→ Work instructions: Give back only the lines in the records below from the one with "2p) -2.10 eV" to the one with "4p) -2.80 eV", both inclusive, word for word.

——

First-principles data

Formula	Symmetry	Theory	Result
cubic Ba₂Au	Fm3̄m, #225	DFT (r2SCAN)	electrons per atom (filled shells, Ba 5p) 6.0; band centre from the Fermi level (filled shells, Ba 5p) -14.72 eV; electrons per atom (filled shells, Au 5d) 9.8; band centre from the Fermi level (filled shells, Au 5d) -4.84 eV
monoclinic TiRh₂P₁₂	C2/c, #15	DFT (r2SCAN)	electrons per atom (filled shells, Ti 3d) 3.0; band centre from the Fermi level (filled shells, Ti 3d) -2.31 eV; electrons per atom (filled shells, Rh 4d) 8.1; band centre from the Fermi level (filled shells, Rh 4d) -4.27 eV; electrons per atom (filled shells, P 3p) 3.4; band centre from the Fermi level (filled shells, P 3p) -5.28 eV
Ti4ZnGeC2	P-6m2	DFT (r2SCAN)	electrons per atom (filled shells, Ge 4p) 2.9; band centre from the Fermi level (filled shells, Ge 4p) -3.19 eV; electrons per atom (filled shells, C 2p) 3.4; band centre from the Fermi level (filled shells, C 2p) -3.49 eV
tetragonal Fe₂CuGa	I4/mmm, #139	DFT (r2SCAN)	electrons per atom (filled shells, Ga 4p) 2.8; band centre from the Fermi level (filled shells, Ga 4p) -3.98 eV
Rb2NaAcBr6	P21/c	r2SCAN+rVV10	electrons per atom (filled shells, Rb 4p) 6.0; band centre from the valence band top (filled shells, Rb 4p) -8.71 eV; electrons per atom (filled shells, Ac 6d) 1.7; electrons per atom (filled shells, Ac 5f) 0.4; band centre from the valence band top (filled shells, Ac 5f) -0.45 eV; electrons per atom (filled shells, Br 4p) 5.5
tetragonal La₂Pd₅Si	I4mm, #107	DFT (r2SCAN)	electrons per atom (filled shells, La 5d) 1.9; band centre from the Fermi level (filled shells, La 5d) -3.05 eV; electrons per atom (filled shells, La 4f) 0.2; band centre from the Fermi level (filled shells, La 4f) -2.56 eV; electrons per atom (filled shells, Pd 4d) 9.3; band centre from the Fermi level (filled shells, Pd 4d) -3.36 eV
orthorhombic uranyl hydroxide (UO₂(OH)₂)	Pbca, #61	r2SCAN+rVV10	electrons per atom (filled shells, U 6d) 1.7; band centre from the valence band top (filled shells, U 6d) -2.76 eV; electrons per atom (filled shells, U 5f) 2.6; band centre from the valence band top (filled shells, U 5f) -1.30 eV; electrons per atom (filled shells, O 2p) 4.6; band centre from the valence band top (filled shells, O 2p) -2.12 eV
Ti2TaZnC	P4/mmm	DFT (r2SCAN)	electrons per atom (filled shells, C 2p) 3.4; band centre from the Fermi level (filled shells, C 2p) -4.22 eV
monoclinic C₁₂H₁₀Cl₂Cu₂N₂	P2₁/c, #14	r2SCAN+rVV10	electrons per atom (filled shells, N 2p) 3.2; band centre from the valence band top (filled shells, N 2p) -5.85 eV; electrons per atom (filled shells, H 1s) 0.6; band centre from the valence band top (filled shells, H 1s) -7.15 eV; electrons per atom (filled shells, Cu 3d) 9.8; band centre from the valence band top (filled shells, Cu 3d) -0.98 eV
tetragonal La₅Ir₂Sb	I4/mcm, #140	DFT (r2SCAN)	electrons per atom (filled shells, Sb 5s) 1.5; band centre from the Fermi level (filled shells, Sb 5s) -9.43 eV; electrons per atom (filled shells, Sb 5p) 3.7; band centre from the Fermi level (filled shells, Sb 5p) -2.67 eV
La2AgAs	Cmcm	r2SCAN+rVV10	electrons per atom (filled shells, La 5d) 2.1; band centre from the Fermi level (filled shells, La 5d) -2.02 eV; electrons per atom (filled shells, La 4f) 0.1; band centre from the Fermi level (filled shells, La 4f) -2.05 eV; electrons per atom (filled shells, Ag 4d) 9.8; band centre from the Fermi level (filled shells, Ag 4d) -4.94 eV
rhombohedral CuSiO₃·H₂O	R3̄, #148	r2SCAN+U	electrons per atom (filled shells, Cu 3d) 9.2; band centre from the valence band top (filled shells, Cu 3d) -2.93 eV; electrons per atom (filled shells, H 1s) 0.4; band centre from the valence band top (filled shells, H 1s) -7.23 eV; electrons per atom (filled shells, Si 3p) 0.9; band centre from the valence band top (filled shells, Si 3p) -4.81 eV
Cs2SrV4O12	P4/mmm	DFT (r2SCAN)	electrons per atom (filled shells, Cs 5p) 6.0; band centre from the valence band top (filled shells, Cs 5p) -6.02 eV; electrons per atom (filled shells, V 3d) 3.0; band centre from the valence band top (filled shells, V 3d) -3.12 eV; electrons per atom (filled shells, O 2p) 4.8; band centre from the valence band top (filled shells, O 2p) -2.10 eV
tetragonal Ba₂Pd₃PtGa₄	P4̄m2, #115	DFT (r2SCAN)	electrons per atom (filled shells, Ga 4s) 1.4; band centre from the Fermi level (filled shells, Ga 4s) -6.23 eV; electrons per atom (filled shells, Ga 4p) 2.2; band centre from the Fermi level (filled shells, Ga 4p) -2.80 eV
hexagonal LuAgPb	P6̄2m, #189	DFT (r2SCAN)	electrons per atom (filled shells, Lu 5d) 2.1; band centre from the Fermi level (filled shells, Lu 5d) -2.65 eV; electrons per atom (filled shells, Lu 4f) 14; band centre from the Fermi level (filled shells, Lu 4f) -6.05 eV; electrons per atom (filled shells, Ag 4d) 9.8; band centre from the Fermi level (filled shells, Ag 4d) -5.37 eV
monoclinic Ba₂CeCu₂Te₅	C2/m, #12	r2SCAN+rVV10	electrons per atom (filled shells, Ba 5p) 6.0; band centre from the Fermi level (filled shells, Ba 5p) -13.28 eV; electrons per atom (filled shells, Ce 5d) 2.1; electrons per atom (filled shells, Ce 4f) 1.2; band centre from the Fermi level (filled shells, Ce 4f) -0.36 eV; electrons per atom (filled shells, Cu 3d) 9.8
C10H8Cl2CoN2	P-1	r2SCAN+rVV10	electrons per atom (filled shells, N 2p) 3.4; band centre from the valence band top (filled shells, N 2p) -5.29 eV; electrons per atom (filled shells, H 1s) 0.7; band centre from the valence band top (filled shells, H 1s) -6.55 eV; electrons per atom (filled shells, Co 3d) 7.3; band centre from the valence band top (filled shells, Co 3d) -2.22 eV
tetragonal Hf₂Pt₂GaSb	I4̄2d, #122	DFT (r2SCAN)	electrons per atom (filled shells, Hf 5d) 2.9; band centre from the valence band top (filled shells, Hf 5d) -2.60 eV; electrons per atom (filled shells, Pt 5d) 8.8; band centre from the valence band top (filled shells, Pt 5d) -4.16 eV; electrons per atom (filled shells, Ga 4s) 1.2; band centre from the valence band top (filled shells, Ga 4s) -6.46 eV
tetragonal Mg₉ZnIn₂	P4/mmm, #123	DFT (r2SCAN)	electrons per atom (filled shells, Zn 3d) 10; band centre from the Fermi level (filled shells, Zn 3d) -7.37 eV; electrons per atom (filled shells, In 5s) 1.7; band centre from the Fermi level (filled shells, In 5s) -5.61 eV; electrons per atom (filled shells, In 5p) 3.6; band centre from the Fermi level (filled shells, In 5p) -2.52 eV
monoclinic Tl₂Sn₃Se₆	C2/m, #12	r2SCAN+rVV10	electrons per atom (filled shells, Se 4p) 4.4; band centre from the Fermi level (filled shells, Se 4p) -3.22 eV
triclinic Hg₂Te₂Cl	P1̄, #2	r2SCAN+rVV10	electrons per atom (filled shells, Hg 5d) 9.9; band centre from the valence band top (filled shells, Hg 5d) -6.81 eV; electrons per atom (filled shells, Te 5s) 1.9; band centre from the valence band top (filled shells, Te 5s) -11.16 eV; electrons per atom (filled shells, Te 5p) 4.4; band centre from the valence band top (filled shells, Te 5p) -2.56 eV
tetragonal FePd₂Au	P4/mmm, #123	DFT (r2SCAN)	electrons per atom (filled shells, Fe 3d) 6.4; band centre from the Fermi level (filled shells, Fe 3d) -3.94 eV; electrons per atom (filled shells, Pd 4d) 9.4; band centre from the Fermi level (filled shells, Pd 4d) -2.84 eV; electrons per atom (filled shells, Au 5d) 9.7; band centre from the Fermi level (filled shells, Au 5d) -4.74 eV
triclinic C₉H₁₄CuF₃O₃S	P1̄, #2	r2SCAN+rVV10	electrons per atom (filled shells, O 2p) 4.8; band centre from the valence band top (filled shells, O 2p) -4.62 eV; electrons per atom (filled shells, S 3p) 1.4; band centre from the valence band top (filled shells, S 3p) -7.60 eV; electrons per atom (filled shells, F 2p) 5.1; band centre from the valence band top (filled shells, F 2p) -7.00 eV
tetragonal titanium diphosphide (TiP₂)	P4/nmm, #129	DFT (r2SCAN)	electrons per atom (filled shells, Ti 3d) 3.0; band centre from the Fermi level (filled shells, Ti 3d) -2.71 eV; electrons per atom (filled shells, P 3p) 3.5; band centre from the Fermi level (filled shells, P 3p) -4.38 eV
Zr2Ru12Si7	P-6	DFT (r2SCAN)	electrons per atom (filled shells, Zr 4d) 2.8; band centre from the Fermi level (filled shells, Zr 4d) -2.22 eV; electrons per atom (filled shells, Ru 4d) 7.4; band centre from the Fermi level (filled shells, Ru 4d) -2.63 eV; electrons per atom (filled shells, Si 3p) 2.7; band centre from the Fermi level (filled shells, Si 3p) -3.99 eV
orthorhombic RbVOF₃	Pbam, #55	r2SCAN+U	electrons per atom (filled shells, Rb 4p) 6.0; band centre from the valence band top (filled shells, Rb 4p) -9.47 eV; electrons per atom (filled shells, V 3d) 2.9; band centre from the valence band top (filled shells, V 3d) -3.23 eV; electrons per atom (filled shells, O 2p) 4.6; band centre from the valence band top (filled shells, O 2p) -3.04 eV
tetragonal La₂NiRh₃Sn₄	P4̄m2, #115	DFT (r2SCAN)	electrons per atom (filled shells, Rh 4d) 8.5; band centre from the Fermi level (filled shells, Rh 4d) -2.37 eV; electrons per atom (filled shells, Sn 5s) 1.3; band centre from the Fermi level (filled shells, Sn 5s) -7.84 eV; electrons per atom (filled shells, Sn 5p) 2.7; band centre from the Fermi level (filled shells, Sn 5p) -2.97 eV
Bi4V2O11	P21	DFT (r2SCAN)	electrons per atom (filled shells, O 2p) 4.9; band centre from the valence band top (filled shells, O 2p) -2.39 eV
tetragonal ScNi₅Al₄	P4/mmm, #123	DFT (r2SCAN)	electrons per atom (filled shells, Sc 3d) 2.0; band centre from the Fermi level (filled shells, Sc 3d) -2.12 eV; electrons per atom (filled shells, Ni 3d) 8.9; band centre from the Fermi level (filled shells, Ni 3d) -2.36 eV; electrons per atom (filled shells, Al 3p) 2.4; band centre from the Fermi level (filled shells, Al 3p) -4.46 eV
monoclinic Na₂V(CO₃)(PO₄)	P2₁, #4	r2SCAN+U	electrons per atom (filled shells, V 3d) 3.1; band centre from the valence band top (filled shells, V 3d) -2.15 eV; electrons per atom (filled shells, C 2p) 1.4; band centre from the valence band top (filled shells, C 2p) -7.26 eV; electrons per atom (filled shells, P 3p) 1.0; band centre from the valence band top (filled shells, P 3p) -6.68 eV
monoclinic RbHgInCl₄	P2₁/m, #11	r2SCAN+rVV10	electrons per atom (filled shells, Rb 4p) 6.0; band centre from the valence band top (filled shells, Rb 4p) -9.96 eV; electrons per atom (filled shells, Hg 5d) 10; band centre from the valence band top (filled shells, Hg 5d) -4.29 eV; electrons per atom (filled shells, In 5s) 0.8; band centre from the valence band top (filled shells, In 5s) -7.30 eV
monoclinic Ba₂PdSn₂	C2/m, #12	DFT (r2SCAN)	electrons per atom (filled shells, Sn 5p) 3.4; band centre from the Fermi level (filled shells, Sn 5p) -1.75 eV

——

→ Final answer:
Cs2SrV4O12	P4/mmm	DFT (r2SCAN)	electrons per atom (filled shells, Cs 5p) 6.0; band centre from the valence band top (filled shells, Cs 5p) -6.02 eV; electrons per atom (filled shells, V 3d) 3.0; band centre from the valence band top (filled shells, V 3d) -3.12 eV; electrons per atom (filled shells, O 2p) 4.8; band centre from the valence band top (filled shells, O 2p) -2.10 eV
tetragonal Ba₂Pd₃PtGa₄	P4̄m2, #115	DFT (r2SCAN)	electrons per atom (filled shells, Ga 4s) 1.4; band centre from the Fermi level (filled shells, Ga 4s) -6.23 eV; electrons per atom (filled shells, Ga 4p) 2.2; band centre from the Fermi level (filled shells, Ga 4p) -2.80 eV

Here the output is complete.